Your answer should be the exact lines of the data below from the one containing "Q: What does rev-vdW-DF2" through the one containing "Answer: calculated widest"; please include nothing else.

[Dataset]

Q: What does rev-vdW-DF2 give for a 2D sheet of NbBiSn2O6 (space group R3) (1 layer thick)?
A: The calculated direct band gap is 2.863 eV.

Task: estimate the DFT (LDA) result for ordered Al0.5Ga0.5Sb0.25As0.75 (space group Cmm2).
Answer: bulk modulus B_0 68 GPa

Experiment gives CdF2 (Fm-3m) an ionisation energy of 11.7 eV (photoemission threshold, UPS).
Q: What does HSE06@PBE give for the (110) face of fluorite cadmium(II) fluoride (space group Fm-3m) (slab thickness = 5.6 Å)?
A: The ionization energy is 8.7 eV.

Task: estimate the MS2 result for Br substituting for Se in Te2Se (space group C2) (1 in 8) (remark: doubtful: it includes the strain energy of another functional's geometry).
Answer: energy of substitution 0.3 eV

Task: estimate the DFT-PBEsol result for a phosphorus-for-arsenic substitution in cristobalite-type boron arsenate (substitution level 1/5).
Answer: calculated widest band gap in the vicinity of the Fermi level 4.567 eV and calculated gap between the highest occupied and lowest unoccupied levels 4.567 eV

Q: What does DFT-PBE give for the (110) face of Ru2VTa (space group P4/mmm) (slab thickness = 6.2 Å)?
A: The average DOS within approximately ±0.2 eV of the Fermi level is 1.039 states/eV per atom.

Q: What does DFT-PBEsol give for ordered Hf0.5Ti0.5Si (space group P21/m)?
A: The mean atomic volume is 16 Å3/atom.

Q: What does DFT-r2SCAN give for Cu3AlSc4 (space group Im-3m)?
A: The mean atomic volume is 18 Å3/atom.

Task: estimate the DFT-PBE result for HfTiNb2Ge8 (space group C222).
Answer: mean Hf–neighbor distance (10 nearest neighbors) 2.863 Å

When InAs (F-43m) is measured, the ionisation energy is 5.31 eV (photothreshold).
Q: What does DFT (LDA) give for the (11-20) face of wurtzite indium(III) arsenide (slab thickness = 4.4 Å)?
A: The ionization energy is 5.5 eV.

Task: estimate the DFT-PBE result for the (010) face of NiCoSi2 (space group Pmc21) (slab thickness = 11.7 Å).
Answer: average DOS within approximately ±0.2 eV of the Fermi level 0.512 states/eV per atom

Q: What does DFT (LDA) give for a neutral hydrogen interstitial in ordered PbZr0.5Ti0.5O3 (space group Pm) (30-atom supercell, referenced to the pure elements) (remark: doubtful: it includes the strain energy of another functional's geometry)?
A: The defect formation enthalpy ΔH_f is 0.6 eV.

[/Dataset]
[Dataset]

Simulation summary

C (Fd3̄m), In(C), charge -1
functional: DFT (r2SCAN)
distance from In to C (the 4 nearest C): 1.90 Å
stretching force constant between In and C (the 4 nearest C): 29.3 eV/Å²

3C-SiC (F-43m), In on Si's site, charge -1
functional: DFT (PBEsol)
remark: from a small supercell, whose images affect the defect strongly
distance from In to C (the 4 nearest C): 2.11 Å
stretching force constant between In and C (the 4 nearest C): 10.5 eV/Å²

[/Dataset]

● **Response box**:
Q: What does rev-vdW-DF2 give for a 2D sheet of NbBiSn2O6 (space group R3) (1 layer thick)?
A: The calculated direct band gap is 2.863 eV.

Task: estimate the DFT (LDA) result for ordered Al0.5Ga0.5Sb0.25As0.75 (space group Cmm2).
Answer: bulk modulus B_0 68 GPa

Experiment gives CdF2 (Fm-3m) an ionisation energy of 11.7 eV (photoemission threshold, UPS).
Q: What does HSE06@PBE give for the (110) face of fluorite cadmium(II) fluoride (space group Fm-3m) (slab thickness = 5.6 Å)?
A: The ionization energy is 8.7 eV.

Task: estimate the MS2 result for Br substituting for Se in Te2Se (space group C2) (1 in 8) (remark: doubtful: it includes the strain energy of another functional's geometry).
Answer: energy of substitution 0.3 eV

Task: estimate the DFT-PBEsol result for a phosphorus-for-arsenic substitution in cristobalite-type boron arsenate (substitution level 1/5).
Answer: calculated widest band gap in the vicinity of the Fermi level 4.567 eV and calculated gap between the highest occupied and lowest unoccupied levels 4.567 eV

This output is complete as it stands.